• **To do**: Would you please transcribe, exactly as written, the lines of the entries below starting at the one that holds "of nitrogen replacing" and ending at the one that holds "1.80 Å, with", both included?

• **Source data**:
NbW2Mo in Cmm2, -1% biaxial strain in the (010) plane by PBEsol -> longest distance from W to its first shell of neighbours 3.214 Å, strain normal to the (010) plane 0.920 %
VW3 in Cmmm, +1.6% biaxial strain in the (010) plane by r2SCAN -> longest distance from W to its first shell of neighbours 3.177 Å, strain normal to the (010) plane -1.516 %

{"formula": "monoclinic ZrO₂", "case": "oxygen vacancy (VO), charge -1, spin 1/2, on the O site with 4 Zr at a mean 2.21 Å, about C1 symmetry, nucleus: O with 3 Zr at 2.05 to 2.14 Å, 5.2 Å from the atom with the most spin", "xc": "HSE06", "p-orbital spin population in the atom's PAW sphere [electrons]": 0.002}
{"formula": "4H-SiC", "sg": "P63mc", "case": "F on C's site next to interstitial N, 4H polytype, charge +1, spin 1/2, on the hexagonal site of C, about Cs symmetry, nucleus: N with 3 Si at 1.78 to 1.86 Å and 1 F at 1.96 Å, part of the defect and with the most spin", "xc": "HSE06", "remark": "a lower, rearranged state exists", "p-orbital spin population in the atom's PAW sphere [electrons]": 0.503}
{"formula": "m-HfO₂", "case": "complex of nitrogen replacing oxygen and aluminum replacing hafnium (NO–AlHf), charge -1, spin 1/2, on the O site with 3 Hf at a mean 2.08 Å, about C1 symmetry, nucleus: O with 3 Hf at 2.03 to 2.14 Å, 2.95 Å from the atom with the most spin", "xc": "HSE06", "remark": "this charge is never the stable one", "p-orbital spin population in the atom's PAW sphere [electrons]": 0.017}
{"formula": "beta-Si3N4", "sg": "P63/m", "case": "interstitial O, charge +1, spin 1/2, about C1 symmetry, nucleus: N with 1 O at 1.30 Å and 2 Si at 1.80 Å, with the most spin", "xc": "HSE06", "p-orbital spin population in the atom's PAW sphere [electrons]": 0.407}
{"formula": "hafnon (HfSiO₄)", "case": "complex of an interstitial hydrogen atom and nitrogen replacing oxygen (Hᵢ–N_O), charge +1, spin 1/2, about C1 symmetry, nucleus: N with 1 H at 1.03 Å, 1 Si at 1.75 Å and 2 Hf at 2.23 to 2.69 Å, part of the defect and with the most spin", "xc": "HSE06", "remark": "this charge is never the stable one", "p-orbital spin population in the atom's PAW sphere [electrons]": 0.512}
{"formula": "alpha-quartz SiO2", "sg": "P3221", "case": "Al on Si's site next to interstitial Cu, charge +1, spin 1/2, about C1 symmetry, nucleus: O with 2 Si at 1.63 to 1.66 Å, 2.4 Å from the atom with the most spin", "xc": "HSE06", "p-orbital spin population in the atom's PAW sphere [electrons]": 0.014}
{"formula": "beta-Ga₂O₃", "sg": "C2/m, #12", "case": "complex of the gallium vacancy and fluorine replacing oxygen (VGa–FO), charge -1, spin 1/2, on the Ga site with 4 O at a mean 1.84 Å and the O site with 3 Ga at a mean 1.91 Å, about Cs symmetry, nucleus: O with 2 Ga at 1.97 to 1.98 Å, with the most spin", "xc": "HSE06", "p-orbital spin population in the atom's PAW sphere [electrons]": 0.733}
{"formula": "Si2N2O", "sg": "Cmc21", "case": "vacancy of N next to interstitial H, charge +1, spin 1/2, about C1 symmetry, nucleus: O with 2 Si at 1.60 to 1.66 Å, 1.6 Å from the atom with the most spin", "xc": "HSE06", "remark": "this charge is never the stable one", "p-orbital spin population in the atom's PAW sphere [electrons]": 0.020}
{"formula": "wurtzite AlN", "case": "native nitrogen interstitial (Nᵢ), charge 0, spin 1/2, about Cs symmetry, nucleus: N with 1 N at 1.36 Å and 3 Al at 1.84 to 2.23 Å, part of the defect, 1.36 Å from the atom with the most spin", "xc": "HSE06", "p-orbital spin population in the atom's PAW sphere [electrons]": 0.157}
{"formula": "InGaZnO₄", "sg": "P2/m, #10", "case": "complex of an interstitial fluorine atom and aluminum replacing gallium (Fᵢ–Al_Ga), Ga and Zn ordered in rows, charge +2, spin 3/2, about C1 symmetry, nucleus: O with 1 Ga at 1.91 Å and 2 Zn at 2.04 Å, 5.87 Å from the atom with the most spin", "xc": "HSE06", "p-orbital spin population in the atom's PAW sphere [electrons]": 0.582}
{"formula": "rutile TiO₂", "sg": "P4₂/mnm, #136", "case": "complex of the oxygen vacancy and aluminum replacing titanium (VO–AlTi), charge +2, spin 1/2, about C1 symmetry, nucleus: Ti with 6 O at 1.80 to 2.20 Å, 2.2 Å from the atom with the most spin", "xc": "HSE06", "p-orbital spin population in the atom's PAW sphere [electrons]": -0.002, "d-orbital spin population in the atom's PAW sphere [electrons]": -0.010}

• **Answer section**:
{"formula": "m-HfO₂", "case": "complex of nitrogen replacing oxygen and aluminum replacing hafnium (NO–AlHf), charge -1, spin 1/2, on the O site with 3 Hf at a mean 2.08 Å, about C1 symmetry, nucleus: O with 3 Hf at 2.03 to 2.14 Å, 2.95 Å from the atom with the most spin", "xc": "HSE06", "remark": "this charge is never the stable one", "p-orbital spin population in the atom's PAW sphere [electrons]": 0.017}
{"formula": "beta-Si3N4", "sg": "P63/m", "case": "interstitial O, charge +1, spin 1/2, about C1 symmetry, nucleus: N with 1 O at 1.30 Å and 2 Si at 1.80 Å, with the most spin", "xc": "HSE06", "p-orbital spin population in the atom's PAW sphere [electrons]": 0.407}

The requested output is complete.